§ Task details:
All lines up to and including the one that contains "of 0.77 J/m2." are to be transcribed exactly, starting from the first line of the records.

[Saved data entries]
[Start of section]
Values estimated by a neural network for known or invented materials.

ML-r2SCAN+rVV10 gives Pn-3m SiC2N4(110) on Im-3m W(110) (remark: this method failed a lab check) a work of separation per unit area of 1.57 J/m2.
ML-r2SCAN+rVV10 gives cubic CoSi<sub>2</sub>(111)/SiC(110) (F-43m), coincidence cell 2 (remark: this method failed a lab check) a work of separation per unit area of 3.09 J/m2.
ML-r2SCAN+rVV10 predicts that cubic TaN(100)/monoclinic CaGa<sub>4</sub>O<sub>7</sub>(110) (remark: this method failed a lab check) has a work of separation per unit area of 2.04 J/m2.
ML-r2SCAN+rVV10 gives orthorhombic Mo<sub>2</sub>C(101)/tetragonal Nb<sub>5</sub>Te<sub>4</sub>(110) (remark: this method failed a lab check) a work of separation per unit area of 2.13 J/m2.
ML-r2SCAN+rVV10 gives hexagonal LaZn<sub>5</sub>(0001)/hexagonal Ho(10-11), coincidence cell 3 (remark: this method failed a lab check) a work of separation per unit area of 3.09 J/m2.
ML-r2SCAN+rVV10 gives I4/m Nb5Te4(100) on P63/mmc WSe2(0001) (remark: this method failed a lab check) a work of separation per unit area of 0.18 J/m2.
ML-r2SCAN+rVV10 gives β-WP<sub>2</sub>(021)/hexagonal Zr(0001) (remark: this method failed a lab check) a work of separation per unit area of 4.18 J/m2.
ML-r2SCAN+rVV10 gives Fm-3m Co2FeAl(110) on Cmcm ScSi(001), fit 4 (remark: this method failed a lab check) a work of separation per unit area of 3.10 J/m2.
ML-r2SCAN+rVV10 gives Fm-3m TbTe(100) on F-43m HfPdSn(110) (remark: this method failed a lab check) a work of separation per unit area of 1.75 J/m2.
ML-r2SCAN+rVV10 gives λ-LaBO<sub>3</sub>(101)/cubic NaCl(100) (remark: this method failed a lab check) a work of separation per unit area of 0.57 J/m2.
ML-r2SCAN+rVV10 gives tetragonal WSi<sub>2</sub>(001)/rhombohedral MgCN<sub>2</sub>(01-12) (remark: this method failed a lab check) a work of separation per unit area of 0.77 J/m2.
ML-r2SCAN+rVV10 predicts that hexagonal NbN(10-10)/monoclinic Ba<sub>2</sub>Bi<sub>2</sub>O<sub>5</sub>(10-1) (remark: this method failed a lab check) has a work of separation per unit area of 0.82 J/m2.
ML-r2SCAN+rVV10 predicts that wurtzite-stannite Cu<sub>2</sub>MgSiSe<sub>4</sub>(010)/monoclinic Lu<sub>2</sub>WO<sub>6</sub>(100) (remark: this method failed a lab check) has a work of separation per unit area of 0.75 J/m2.
ML-r2SCAN+rVV10 predicts that tetragonal BaZrN<sub>2</sub>(001)/orthorhombic ScAlN<sub>2</sub>(010) [wurtzite (10-10)] (remark: this method failed a lab check) has a work of separation per unit area of 1.39 J/m2.
ML-r2SCAN+rVV10 predicts that C2/c Li3TaO4(001) on R-3m Ba3V2O8(0001) (remark: this method failed a lab check) has a work of separation per unit area of 0.83 J/m2.
ML-r2SCAN+rVV10 predicts that P6/mmm YCu5(10-10) on P-62m Pd2Si(10-10) (remark: this method failed a lab check) has a work of separation per unit area of 3.27 J/m2.
ML-r2SCAN+rVV10 predicts that B20 PdGa(110)/cubic BaSnO<sub>3</sub>(100) (remark: this method failed a lab check) has a work of separation per unit area of 1.77 J/m2.
ML-r2SCAN+rVV10 predicts that tetragonal Co<sub>2</sub>B(101)/hexagonal Al<sub>5</sub>C<sub>3</sub>N(0001) (remark: this method failed a lab check) has a work of separation per unit area of 2.09 J/m2.
ML-r2SCAN+rVV10 gives Fm-3m LiF(100) on F-43m AlAs(110) (remark: this method failed a lab check) a work of separation per unit area of 0.41 J/m2.
ML-r2SCAN+rVV10 gives SnSe(010) (Cmcm)/AgPF<sub>6</sub>(100) (Ia-3) (remark: this method failed a lab check) a work of separation per unit area of 0.45 J/m2.
ML-r2SCAN+rVV10 predicts that cubic AlP(111)A/SrAu<sub>2</sub>P<sub>4</sub>(001) (Fddd) (remark: this method failed a lab check) has a work of separation per unit area of 1.55 J/m2.
ML-r2SCAN+rVV10 gives cubic RbI(110)/tetragonal Bi<sub>2</sub>O<sub>2</sub>Te(103) (remark: this method failed a lab check) a work of separation per unit area of 0.37 J/m2.
ML-r2SCAN+rVV10 gives C2/m AlNbO4(001) on Fm-3m Rh(111) (remark: this method failed a lab check) a work of separation per unit area of 1.41 J/m2.
ML-r2SCAN+rVV10 gives R-3m Bi4Se3(0001) on Pnma Sb2Se3(100) (remark: this method failed a lab check) a work of separation per unit area of 0.27 J/m2.
ML-r2SCAN+rVV10 gives rhombohedral MgPdF<sub>6</sub>(0001)/β-BaCu<sub>4</sub>S<sub>3</sub>(010) (remark: this method failed a lab check) a work of separation per unit area of 2.06 J/m2.
ML-r2SCAN+rVV10 gives α-Al(111)/hexagonal Ho(0001), coincidence cell 2 (remark: this method failed a lab check) a work of separation per unit area of 2.63 J/m2.
ML-r2SCAN+rVV10 predicts that cubic C(111)/cubic LaN(100) (remark: this method failed a lab check) has a work of separation per unit area of 2.63 J/m2.
ML-r2SCAN+rVV10 predicts that cubic PtAl(100)/fcc Cu(111), coincidence cell 3 (remark: this method failed a lab check) has a work of separation per unit area of 2.93 J/m2.
ML-r2SCAN+rVV10 predicts that hexagonal MoC(11-20)/orthorhombic La<sub>2</sub>TiO<sub>5</sub>(001) (remark: this method failed a lab check) has a work of separation per unit area of 2.00 J/m2.
ML-r2SCAN+rVV10 gives cubic KZnF<sub>3</sub>(110)/TiO<sub>2</sub>(101) (P4<sub>2</sub>/mnm), coincidence cell 2 (remark: this method failed a lab check) a work of separation per unit area of 1.50 J/m2.
ML-r2SCAN+rVV10 gives P4/nmm BiOBr(001) on Cmcm Hf3AlN(001) (remark: this method failed a lab check) a work of separation per unit area of 0.88 J/m2.
ML-r2SCAN+rVV10 gives tetragonal InGaP<sub>2</sub>(001) [zincblende (100)]/tetragonal Ba<sub>3</sub>SiO<sub>5</sub>(001) (remark: this method failed a lab check) a work of separation per unit area of 1.29 J/m2.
[End of section]
§ Solution:
Values estimated by a neural network for known or invented materials.

ML-r2SCAN+rVV10 gives Pn-3m SiC2N4(110) on Im-3m W(110) (remark: this method failed a lab check) a work of separation per unit area of 1.57 J/m2.
ML-r2SCAN+rVV10 gives cubic CoSi<sub>2</sub>(111)/SiC(110) (F-43m), coincidence cell 2 (remark: this method failed a lab check) a work of separation per unit area of 3.09 J/m2.
ML-r2SCAN+rVV10 predicts that cubic TaN(100)/monoclinic CaGa<sub>4</sub>O<sub>7</sub>(110) (remark: this method failed a lab check) has a work of separation per unit area of 2.04 J/m2.
ML-r2SCAN+rVV10 gives orthorhombic Mo<sub>2</sub>C(101)/tetragonal Nb<sub>5</sub>Te<sub>4</sub>(110) (remark: this method failed a lab check) a work of separation per unit area of 2.13 J/m2.
ML-r2SCAN+rVV10 gives hexagonal LaZn<sub>5</sub>(0001)/hexagonal Ho(10-11), coincidence cell 3 (remark: this method failed a lab check) a work of separation per unit area of 3.09 J/m2.
ML-r2SCAN+rVV10 gives I4/m Nb5Te4(100) on P63/mmc WSe2(0001) (remark: this method failed a lab check) a work of separation per unit area of 0.18 J/m2.
ML-r2SCAN+rVV10 gives β-WP<sub>2</sub>(021)/hexagonal Zr(0001) (remark: this method failed a lab check) a work of separation per unit area of 4.18 J/m2.
ML-r2SCAN+rVV10 gives Fm-3m Co2FeAl(110) on Cmcm ScSi(001), fit 4 (remark: this method failed a lab check) a work of separation per unit area of 3.10 J/m2.
ML-r2SCAN+rVV10 gives Fm-3m TbTe(100) on F-43m HfPdSn(110) (remark: this method failed a lab check) a work of separation per unit area of 1.75 J/m2.
ML-r2SCAN+rVV10 gives λ-LaBO<sub>3</sub>(101)/cubic NaCl(100) (remark: this method failed a lab check) a work of separation per unit area of 0.57 J/m2.
ML-r2SCAN+rVV10 gives tetragonal WSi<sub>2</sub>(001)/rhombohedral MgCN<sub>2</sub>(01-12) (remark: this method failed a lab check) a work of separation per unit area of 0.77 J/m2.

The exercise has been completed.